→ WHAT THE TASK ASKS: Those lines of the material below that fall between its first line and the line with "Li -1.402 1.402 16.915", both included, are to be repeated exactly.

────────────────────────────────────────

Relaxed structures: Pa-3 MgSe2(100) on Fm-3m LiF(100)

1 cell of MgSe2(100) on 5 of LiF(100), with [001] along [01-3]; the film is strained by −2.6% and −2.6% in the plane and +2.0% along its normal. The learned potential PET-MAD placed the film on the substrate, for up to three pairs of terminations. DFT then relaxed up to 6 Å on each side of the interface, with the rest of the substrate held and the rest of the film rigid, and the same atoms of each slab alone.

The interface (45 F, 45 Li, 12 Mg and 24 Se atoms), relaxed in r2SCAN+rVV10:
126
Lattice="2.8046 5.6093 0 -5.6093 2.8046 0 0 0 50.4" pbc="T T F"
F -1.398 1.402 6.95
F -4.202 4.207 6.95
F -1.398 4.207 6.95
F 1.407 4.207 6.95
F -1.398 7.011 6.95
Li -2.803 2.803 7.032
Li 0.001 2.803 7.032
Li -2.803 5.607 7.032
Li 0.001 5.607 7.032
Li -2.803 8.412 7.032
Li -1.398 1.404 8.966
F -5.607 2.804 8.976
F -2.802 2.804 8.976
F 0.003 2.804 8.976
Li -4.203 4.209 8.966
Li -1.398 4.209 8.966
Li 1.407 4.209 8.966
F -2.802 5.609 8.976
F 0.003 5.609 8.976
Li -1.398 7.013 8.966
Li 0 0 10.965
F -1.402 1.402 10.965
Li -2.805 2.805 10.965
Li 0 2.805 10.965
F -4.207 4.207 10.965
F -1.402 4.207 10.965
F 1.402 4.207 10.965
Li -2.805 5.609 10.965
Li 0 5.609 10.965
F -1.402 7.012 10.965
F 0 0 12.948
Li -1.402 1.402 12.948
F -2.805 2.805 12.948
F 0 2.805 12.948
Li -4.207 4.207 12.948
Li -1.402 4.207 12.948
Li 1.402 4.207 12.948
F -2.805 5.609 12.948
F 0 5.609 12.948
Li -1.402 7.012 12.948
Li 0 0 14.932
F -1.402 1.402 14.932
Li -2.805 2.805 14.932
Li 0 2.805 14.932
F -4.207 4.207 14.932
F -1.402 4.207 14.932
F 1.402 4.207 14.932
Li -2.805 5.609 14.932
Li 0 5.609 14.932
F -1.402 7.012 14.932
F 0 0 16.915
Li -1.402 1.402 16.915
F -2.805 2.805 16.915
F 0 2.805 16.915
Li -4.207 4.207 16.915
Li -1.402 4.207 16.915
Li 1.402 4.207 16.915
F -2.805 5.609 16.915
F 0 5.609 16.915
Li -1.402 7.012 16.915
Li 0.001 0.009 18.915
F -1.407 1.41 18.909
Li -2.815 2.799 18.905
Li 0.004 2.791 18.904
F -4.203 4.211 18.908
F -1.402 4.205 18.876
F 1.4 4.206 18.907
Li -2.815 5.614 18.899
Li 0.009 5.623 18.9
F -1.401 7.014 18.908
Li -1.398 4.208 20.756
F 0.011 0.022 20.871
Li -1.399 1.422 20.946
F -2.769 2.829 20.947
F -0.032 2.835 20.923
Li -4.197 4.216 20.943
Li 1.384 4.214 20.887
F -2.786 5.567 20.902
F -0.03 5.601 20.896
Li -1.408 6.992 20.906
F 1.384 4.262 22.751
F -1.443 6.949 22.81
Li -2.807 8.405 22.816
F -1.367 1.438 22.927
F -4.166 4.193 22.905
Li -2.905 2.663 23.008
Li 0.058 5.641 22.991
Li -2.902 5.7 22.975
Li 0.066 2.817 23.063
F -1.099 4.33 23.861
Se -3.226 2.598 25.624
Se -3.287 6.247 25.598
Mg -1.389 4.427 25.869
Mg -0.002 0.197 26.594
Se 0.431 2.77 26.863
Se 0.215 6.306 26.877
Se -2.306 4.071 28.75
Se -2.56 7.636 28.961
Mg -2.828 1.572 29.543
Mg 1.339 2.92 29.545
Se -0.352 1.067 30.307
Se -0.564 4.661 30.251
Se -3.154 2.455 32.13
Se -3.361 6.063 32.13
Mg -0.054 0.157 32.843
Mg -1.455 4.362 32.843
Se 0.453 2.662 33.557
Se 0.244 6.269 33.554
Se -2.352 4.064 35.414
Se -2.559 7.67 35.414
Mg -2.855 1.556 36.126
Mg 1.349 2.96 36.127
Se -0.349 1.052 36.839
Se -0.556 4.661 36.84
Se -3.154 2.455 38.697
Se -3.361 6.063 38.698
Mg -0.029 0.125 39.45
Mg -1.496 4.361 39.455
Se 0.423 2.651 40.07
Se 0.258 6.237 40.066
Se -2.324 4.109 42.086
Se -2.527 7.722 42.084
Mg -2.735 1.509 42.527
Mg 1.248 3.026 42.528
Se -0.293 1.132 43.507
Se -0.521 4.751 43.506

The strained slab of Pa-3 MgSe2(100) alone (12 Mg and 24 Se atoms), relaxed in r2SCAN+rVV10:
36
Lattice="2.8046 5.6093 0 -5.6093 2.8046 0 0 0 32" pbc="T T F"
Se -3.087 2.568 6.992
Se -3.313 6.184 6.992
Mg -5.528 2.942 7.97
Mg -1.547 4.461 7.968
Se 0.488 2.738 8.408
Se 0.289 6.349 8.41
Se -2.365 4.081 10.428
Se -2.543 7.669 10.431
Mg -2.827 1.552 11.038
Mg 1.313 2.981 11.034
Se -0.347 1.078 11.81
Se -0.543 4.688 11.81
Se -3.154 2.47 13.631
Se -3.361 6.078 13.632
Mg -0.054 0.172 14.344
Mg -1.455 4.377 14.344
Se 0.453 2.677 15.058
Se 0.244 6.284 15.055
Se -2.352 4.079 16.915
Se -2.559 7.686 16.915
Mg -2.855 1.571 17.627
Mg 1.349 2.976 17.628
Se -0.349 1.067 18.34
Se -0.556 4.676 18.341
Se -3.154 2.47 20.198
Se -3.361 6.078 20.199
Mg -0.029 0.141 20.951
Mg -1.496 4.376 20.956
Se 0.423 2.666 21.572
Se 0.259 6.253 21.567
Se -2.324 4.124 23.587
Se -2.527 7.737 23.585
Mg -2.735 1.524 24.028
Mg 1.248 3.041 24.029
Se -0.293 1.147 25.008
Se -0.521 4.766 25.007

────────────────────────────────────────

→ RESULT OF THIS TASK:
Relaxed structures: Pa-3 MgSe2(100) on Fm-3m LiF(100)

1 cell of MgSe2(100) on 5 of LiF(100), with [001] along [01-3]; the film is strained by −2.6% and −2.6% in the plane and +2.0% along its normal. The learned potential PET-MAD placed the film on the substrate, for up to three pairs of terminations. DFT then relaxed up to 6 Å on each side of the interface, with the rest of the substrate held and the rest of the film rigid, and the same atoms of each slab alone.

The interface (45 F, 45 Li, 12 Mg and 24 Se atoms), relaxed in r2SCAN+rVV10:
126
Lattice="2.8046 5.6093 0 -5.6093 2.8046 0 0 0 50.4" pbc="T T F"
F -1.398 1.402 6.95
F -4.202 4.207 6.95
F -1.398 4.207 6.95
F 1.407 4.207 6.95
F -1.398 7.011 6.95
Li -2.803 2.803 7.032
Li 0.001 2.803 7.032
Li -2.803 5.607 7.032
Li 0.001 5.607 7.032
Li -2.803 8.412 7.032
Li -1.398 1.404 8.966
F -5.607 2.804 8.976
F -2.802 2.804 8.976
F 0.003 2.804 8.976
Li -4.203 4.209 8.966
Li -1.398 4.209 8.966
Li 1.407 4.209 8.966
F -2.802 5.609 8.976
F 0.003 5.609 8.976
Li -1.398 7.013 8.966
Li 0 0 10.965
F -1.402 1.402 10.965
Li -2.805 2.805 10.965
Li 0 2.805 10.965
F -4.207 4.207 10.965
F -1.402 4.207 10.965
F 1.402 4.207 10.965
Li -2.805 5.609 10.965
Li 0 5.609 10.965
F -1.402 7.012 10.965
F 0 0 12.948
Li -1.402 1.402 12.948
F -2.805 2.805 12.948
F 0 2.805 12.948
Li -4.207 4.207 12.948
Li -1.402 4.207 12.948
Li 1.402 4.207 12.948
F -2.805 5.609 12.948
F 0 5.609 12.948
Li -1.402 7.012 12.948
Li 0 0 14.932
F -1.402 1.402 14.932
Li -2.805 2.805 14.932
Li 0 2.805 14.932
F -4.207 4.207 14.932
F -1.402 4.207 14.932
F 1.402 4.207 14.932
Li -2.805 5.609 14.932
Li 0 5.609 14.932
F -1.402 7.012 14.932
F 0 0 16.915
Li -1.402 1.402 16.915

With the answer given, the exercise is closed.